## REQUIREMENT
Search term "largest": copy each line of the records that contains it.

## STORED DATA
Simulation summary

Hf$_{3}$VS$_{2}$Se$_{6}$ [Cm], two-dimensional (2D) nanosheet, 1L nanosheet | r²SCAN+D3(BJ) | E$_{f}$: -1.33 eV per atom
2H-silicon carbide, hydrogen-for-silicon substitution, 1 of 24 replaced | r2SCAN | total spin moment per cell: 0.999 μ_B | largest local magnetic moment (spin contribution): 0.375 μ_B
Sr3Ca3Sn10 [C2] | LAK (remark: doubtful: it includes the strain energy of another functional's geometry) | alloy formation enthalpy from the Cmcm parent compounds Sr$_{3}$Sn$_{5}$ and Ca$_{3}$Sn$_{5}$: 16.73 meV/atom
Hf2ZrTi2S10 [C2/m], sheet, 1 layer | r²SCAN+D3(BJ) | E$_{f}$: -1.66 eV per atom
Mg$_{2}$PtSn [P4/mmm], (110)-oriented surface, film thickness 4.4 Å | HSE06 | theoretical electronic band gap: 0.00 eV
InB$_{3}$N$_{4}$ [P3m1], (11$\bar{2}$0)-oriented surface, film thickness 6.9 Å | r2SCAN | theoretical minimum direct band gap: 0.402 eV
MnPdGa$_{2}$ [P4/mmm], (110)-oriented surface, film thickness 5.9 Å | PBEsol | DOS within ~0.2 eV of E$_{F}$: 0.662 states/eV per atom | electron spin polarization in an energy window around E$_{F}$: -23.70 % | largest local magnetic moment (spin contribution): 3.315 μ_B
AlB$_{5}$N$_{6}$ [P3m1], silicon-for-boron substitution (site 3 of 5), 5% Si doping | evGW@r²SCAN (remark: doubtful) | theoretical largest gap near E$_{F}$: 1.600 eV
CrB-type yttrium monosilicide, (001)-oriented surface, film thickness 11.4 Å | PBEsol | surface formation energy: 1.37 J/m^2
NiSn$_{2}$ [Fm$\bar{3}$m] | HSE06 | DOS within ~0.4 eV of E$_{F}$: 0.377 states/eV per atom
Ba$_{2}$Sr$_{4}$Bi$_{3}$O$_{2}$ [I4/mmm], (101)-oriented surface, film thickness 14.9 Å | SCAN+rVV10 (remark: doubtful: it includes the strain energy of another functional's geometry) | surface formation energy: 0.65 J/m^2
NbNi$_{2}$Al [P6$_{3}$/mmc], cadmium-for-aluminum substitution, 1 of 8 replaced | OFR2 (remark: doubtful: the average over energy may be far from the value at the Fermi level itself, and can even change the other way) | DOS within ~0.4 eV of E$_{F}$: 0.585 states/eV per atom
WCl$_{4}$ (tungsten tetrachloride) [C2/m], tellurium-for-chlorine substitution (site 1 of 3), 1 of 24 replaced | r2SCAN (remark: doubtful: it includes the strain energy of another functional's geometry) | substitution energy: 1.13 eV
Ti$_{3}$Cu$_{2}$Ga [P4/mmm], (110)-oriented surface, film thickness 5.9 Å | LDA | DOS within ~0.2 eV of E$_{F}$: 1.297 states/eV per atom
Co$_{2}$HfGe$_{2}$ [Fmmm] | PBEsol (remark: doubtful: it relaxed to a cell whose proportions differ from the given one's by over 8%) | cell volume per atom: 14.0 Å³/atom
MnFeCo$_{6}$Ga$_{4}$ [I4/mmm] | PBEsol | cell volume per atom: 11.4 Å³/atom
Ba$_{6}$IrPt$_{2}$ [R$\bar{3}$] | HISS | DOS within ~0.4 eV of E$_{F}$: 0.548 states/eV per atom
V$_{3}$Co [Pm$\bar{3}$n], rhodium-for-cobalt substitution, 1 of 8 replaced | r2SCAN | DOS within ~0.4 eV of E$_{F}$: 0.934 states/eV per atom
Na$_{2}$AgPbCl$_{6}$ [R3], calcium-for-sodium substitution (site 1 of 2), 1 of 8 replaced | LDA | DOS within ~0.4 eV of E$_{F}$: 0.315 states/eV per atom
In7Al28As12S2Sb21 [P1], far pair | r2SCAN (remark: doubtful) | pair interaction energy (negative = attractive): 0.097 eV
In3NAsSb [Cm] | PBEsol | DOS within ~0.4 eV of E$_{F}$: 0.152 states/eV per atom
FeNiRh$_{4}$S$_{8}$ [F$\bar{4}$3m] | r2SCAN | cell volume per atom: 16.0 Å³/atom
Ba$_{5}$Al$_{6}$ [P$\bar{6}$m2], rubidium-for-barium substitution (5-fold site), 1 of 15 replaced | HSE06 | substitution energy: 1.12 eV
Be$_{2}$CdSe$_{3}$ [Fdd2], (010)-oriented surface, film thickness 5.8 Å | HSEsol | ionization potential (IP): 6.23 eV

Calculated properties

With HSE06, we obtain for the (010) facet of BiCaClO<sub>2</sub> (No. 11) (d<sub>slab</sub> = 4.1 Å) a calculated E<sub>g</sub>^dir of 4.280 eV.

## ANSWER TO THIS TASK
2H-silicon carbide, hydrogen-for-silicon substitution, 1 of 24 replaced | r2SCAN | total spin moment per cell: 0.999 μ_B | largest local magnetic moment (spin contribution): 0.375 μ_B
MnPdGa$_{2}$ [P4/mmm], (110)-oriented surface, film thickness 5.9 Å | PBEsol | DOS within ~0.2 eV of E$_{F}$: 0.662 states/eV per atom | electron spin polarization in an energy window around E$_{F}$: -23.70 % | largest local magnetic moment (spin contribution): 3.315 μ_B
AlB$_{5}$N$_{6}$ [P3m1], silicon-for-boron substitution (site 3 of 5), 5% Si doping | evGW@r²SCAN (remark: doubtful) | theoretical largest gap near E$_{F}$: 1.600 eV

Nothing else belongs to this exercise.